Description of the task >>
Repeat the entries exactly. Leave nothing out.

Stored data
r2SCAN+U, with HSE06's ε∞ run on FeSbO4 (space group No. 65) finished: static dielectric constant = 14.8
HSE06 run on Be2TeSe (space group Pna21) finished: formation energy = -0.69 eV per atom
r2SCAN run on SrLa4Pb2GeBi (space group C2/m), (31-1) surface finished: work function = 3.21 eV
a fit to the RPA's screening (on r2SCAN's bands) run on AgNbO3 (space group No. 161) finished: inverse range of the screening = 1.46 Å⁻¹
r2SCAN run on Ba3Hf3Si2O13 (space group P-62m) finished: electrons' distance to the next band at their edge = 0.27 eV, holes' least distance to the next band, among the states near their edge = 0.00 eV, hole mass in the lightest direction = 3.47 mₑ, hole mass in the heaviest direction = 29.05 mₑ, distance from the holes' edge to the other spin's = 0.00 eV, holes' distance to the next band at their edge = 0.08 eV
r2SCAN+rVV10 run on YInTe4 (space group No. 140), (001) surface (remark: may be polar) finished: surface energy = 0.39 J/m²
r2SCAN run on MgNbB4 (space group No. 47) finished: formation energy = -0.53 eV per atom
derived from displacements and Berry phases for the dielectric response (r2SCAN+U) run on MnTi2O5 (space group No. 63) finished: lowest polar vibration = 217 cm⁻¹
r2SCAN run on La2YGa2Al3O12 (space group I41/acd) finished: density = 5.48 g/cm³, energy above competing phases = 42 meV/atom, cohesive energy = 6.34 eV/atom
r2SCAN run on Cu6Zn6Ge (space group No. 139), (110) surface finished: work function = 4.72 eV
r2SCAN+U run on Cu2CdO4 (space group P2/c) finished: bulk modulus = 80 GPa
r2SCAN+rVV10 run on Be2(NH3)B2N2F4 (space group No. 143) finished: magnetic moment = 0.00 μB per atom
LDA run on AgAuInSb (space group No. 156) finished: formation energy = -0.11 eV per atom
r2SCAN run on YMo(BO3)2 (space group R-3) finished: density = 4.59 g/cm³, cohesive energy = 6.67 eV/atom
PBEsol run on LiAuGe (space group No. 194) finished: shear modulus = 25 GPa, Young's modulus = 67 GPa
HSE06 run on La2GaAlO6 (space group P21/c) finished: magnetic moment = 0.00 μB per atom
{"compound": "Rb2LiSb", "space_group": "Cmcm", "method": "HSE", "calculated Eg^dir [eV]": 1.56}
{"compound": "Li2ZrN2", "space_group": "P-3m1", "method": "HSE", "calculated Eg^dir [eV]": 3.54, "calculated band-gap energy (incl. SOC) [eV]": 2.75}
{"compound": "thallium silver thorium selenide (Tl₂Ag₂ThSe₄)", "space_group": "No. 12", "method": "HSE", "calculated Eg^dir [eV]": 1.63}
{"compound": "PbTiB₂O₆", "space_group": "No. 148", "method": "HSE", "calculated Eg^dir [eV]": 4.02}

First-principles data

LaYRu6Si4 [P6/mmm] by PET-MAD-S 1.6 (machine-learned potential) (remark: doubtful: the cell and its end members may not have kept one structure) => energy relative to the composition-weighted average of YRu3Si2 and LaRu3Si2 in their P6/mmm forms 8.002 meV per atom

First-principles data

crystal  space group  system  functional  remark  result
K$_2$Se$_3$  Aea2  -  an independent-particle absorption spectrum (r2SCAN+rVV10, shifted to HSE06's gap)  -  optical absorption edge taken at α = 1 μm⁻¹ 1.61 eV; Δn(ω→0) in the IPA 0.620; spread of the absorption onset energy E$_{onset}$ between polarisations 0.60 eV; zero-frequency IPA refractive index n(0) 2.32; high-frequency dielectric constant ε$_∞$ in the independent-particle approximation 5.37; maximum theoretical power conversion efficiency (PCE) of a solar absorber layer 100 nm thick 21.0 %
LuCuO3  Ama2  -  r2SCAN+U with independent particles and r2SCAN+U's gap, where absorption reaches 1 per μm  by direct transitions alone, 0.55 eV above the indirect gap  optical absorption edge taken at α = 1 μm⁻¹ 1.54 eV
CsCdAs  P6$_3$/mmc  -  r2SCAN+rVV10 with independent particles and HSE06's gap, where absorption reaches 1 per μm  -  optical absorption edge taken at α = 1 μm⁻¹ 0.56 eV
CaNb$_2$O$_6$  P-3  gap: HSE06, wavelength: 589, thickness: 500  r2SCAN with independent particles and HSE06's gap, where absorption reaches 1 per μm  -  optical absorption edge taken at α = 1 μm⁻¹ 5.42 eV
HgTi2O5  P-1  gap: HSE06, wavelength: 589, thickness: 500  r2SCAN with independent particles and HSE06's gap, where absorption reaches 1 per μm  by direct transitions alone, 0.29 eV above the indirect gap  optical absorption edge taken at α = 1 μm⁻¹ 4.52 eV
BaWO$_3$F$_2$  P2$_1$  gap: HSE06, wavelength: 355, thickness: 500  r2SCAN with independent particles and HSE06's gap, where absorption reaches 1 per μm  by direct transitions alone, 0.06 eV above the indirect gap  optical absorption edge taken at α = 1 μm⁻¹ 5.13 eV
Mg$_5$Zn$_2$Se$_7$  P3m1  -  r2SCAN with independent particles and G0W0's gap, where absorption reaches 1 per μm  by direct transitions alone, 1.11 eV above the indirect gap  optical absorption edge taken at α = 1 μm⁻¹ 2.67 eV
CuSbTeSe  Cmc2$_1$  -  r2SCAN with independent particles and HSE06's gap, where absorption reaches 1 per μm  by direct transitions alone, 0.07 eV above the indirect gap  optical absorption edge taken at α = 1 μm⁻¹ 0.80 eV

Output below >>
r2SCAN+U, with HSE06's ε∞ run on FeSbO4 (space group No. 65) finished: static dielectric constant = 14.8
HSE06 run on Be2TeSe (space group Pna21) finished: formation energy = -0.69 eV per atom
r2SCAN run on SrLa4Pb2GeBi (space group C2/m), (31-1) surface finished: work function = 3.21 eV
a fit to the RPA's screening (on r2SCAN's bands) run on AgNbO3 (space group No. 161) finished: inverse range of the screening = 1.46 Å⁻¹
r2SCAN run on Ba3Hf3Si2O13 (space group P-62m) finished: electrons' distance to the next band at their edge = 0.27 eV, holes' least distance to the next band, among the states near their edge = 0.00 eV, hole mass in the lightest direction = 3.47 mₑ, hole mass in the heaviest direction = 29.05 mₑ, distance from the holes' edge to the other spin's = 0.00 eV, holes' distance to the next band at their edge = 0.08 eV
r2SCAN+rVV10 run on YInTe4 (space group No. 140), (001) surface (remark: may be polar) finished: surface energy = 0.39 J/m²
r2SCAN run on MgNbB4 (space group No. 47) finished: formation energy = -0.53 eV per atom
derived from displacements and Berry phases for the dielectric response (r2SCAN+U) run on MnTi2O5 (space group No. 63) finished: lowest polar vibration = 217 cm⁻¹
r2SCAN run on La2YGa2Al3O12 (space group I41/acd) finished: density = 5.48 g/cm³, energy above competing phases = 42 meV/atom, cohesive energy = 6.34 eV/atom
r2SCAN run on Cu6Zn6Ge (space group No. 139), (110) surface finished: work function = 4.72 eV
r2SCAN+U run on Cu2CdO4 (space group P2/c) finished: bulk modulus = 80 GPa
r2SCAN+rVV10 run on Be2(NH3)B2N2F4 (space group No. 143) finished: magnetic moment = 0.00 μB per atom
LDA run on AgAuInSb (space group No. 156) finished: formation energy = -0.11 eV per atom
r2SCAN run on YMo(BO3)2 (space group R-3) finished: density = 4.59 g/cm³, cohesive energy = 6.67 eV/atom
PBEsol run on LiAuGe (space group No. 194) finished: shear modulus = 25 GPa, Young's modulus = 67 GPa
HSE06 run on La2GaAlO6 (space group P21/c) finished: magnetic moment = 0.00 μB per atom
{"compound": "Rb2LiSb", "space_group": "Cmcm", "method": "HSE", "calculated Eg^dir [eV]": 1.56}
{"compound": "Li2ZrN2", "space_group": "P-3m1", "method": "HSE", "calculated Eg^dir [eV]": 3.54, "calculated band-gap energy (incl. SOC) [eV]": 2.75}
{"compound": "thallium silver thorium selenide (Tl₂Ag₂ThSe₄)", "space_group": "No. 12", "method": "HSE", "calculated Eg^dir [eV]": 1.63}
{"compound": "PbTiB₂O₆", "space_group": "No. 148", "method": "HSE", "calculated Eg^dir [eV]": 4.02}

First-principles data

LaYRu6Si4 [P6/mmm] by PET-MAD-S 1.6 (machine-learned potential) (remark: doubtful: the cell and its end members may not have kept one structure) => energy relative to the composition-weighted average of YRu3Si2 and LaRu3Si2 in their P6/mmm forms 8.002 meV per atom

First-principles data

crystal  space group  system  functional  remark  result
K$_2$Se$_3$  Aea2  -  an independent-particle absorption spectrum (r2SCAN+rVV10, shifted to HSE06's gap)  -  optical absorption edge taken at α = 1 μm⁻¹ 1.61 eV; Δn(ω→0) in the IPA 0.620; spread of the absorption onset energy E$_{onset}$ between polarisations 0.60 eV; zero-frequency IPA refractive index n(0) 2.32; high-frequency dielectric constant ε$_∞$ in the independent-particle approximation 5.37; maximum theoretical power conversion efficiency (PCE) of a solar absorber layer 100 nm thick 21.0 %
LuCuO3  Ama2  -  r2SCAN+U with independent particles and r2SCAN+U's gap, where absorption reaches 1 per μm  by direct transitions alone, 0.55 eV above the indirect gap  optical absorption edge taken at α = 1 μm⁻¹ 1.54 eV
CsCdAs  P6$_3$/mmc  -  r2SCAN+rVV10 with independent particles and HSE06's gap, where absorption reaches 1 per μm  -  optical absorption edge taken at α = 1 μm⁻¹ 0.56 eV
CaNb$_2$O$_6$  P-3  gap: HSE06, wavelength: 589, thickness: 500  r2SCAN with independent particles and HSE06's gap, where absorption reaches 1 per μm  -  optical absorption edge taken at α = 1 μm⁻¹ 5.42 eV
HgTi2O5  P-1  gap: HSE06, wavelength: 589, thickness: 500  r2SCAN with independent particles and HSE06's gap, where absorption reaches 1 per μm  by direct transitions alone, 0.29 eV above the indirect gap  optical absorption edge taken at α = 1 μm⁻¹ 4.52 eV
BaWO$_3$F$_2$  P2$_1$  gap: HSE06, wavelength: 355, thickness: 500  r2SCAN with independent particles and HSE06's gap, where absorption reaches 1 per μm  by direct transitions alone, 0.06 eV above the indirect gap  optical absorption edge taken at α = 1 μm⁻¹ 5.13 eV
Mg$_5$Zn$_2$Se$_7$  P3m1  -  r2SCAN with independent particles and G0W0's gap, where absorption reaches 1 per μm  by direct transitions alone, 1.11 eV above the indirect gap  optical absorption edge taken at α = 1 μm⁻¹ 2.67 eV
CuSbTeSe  Cmc2$_1$  -  r2SCAN with independent particles and HSE06's gap, where absorption reaches 1 per μm  by direct transitions alone, 0.07 eV above the indirect gap  optical absorption edge taken at α = 1 μm⁻¹ 0.80 eV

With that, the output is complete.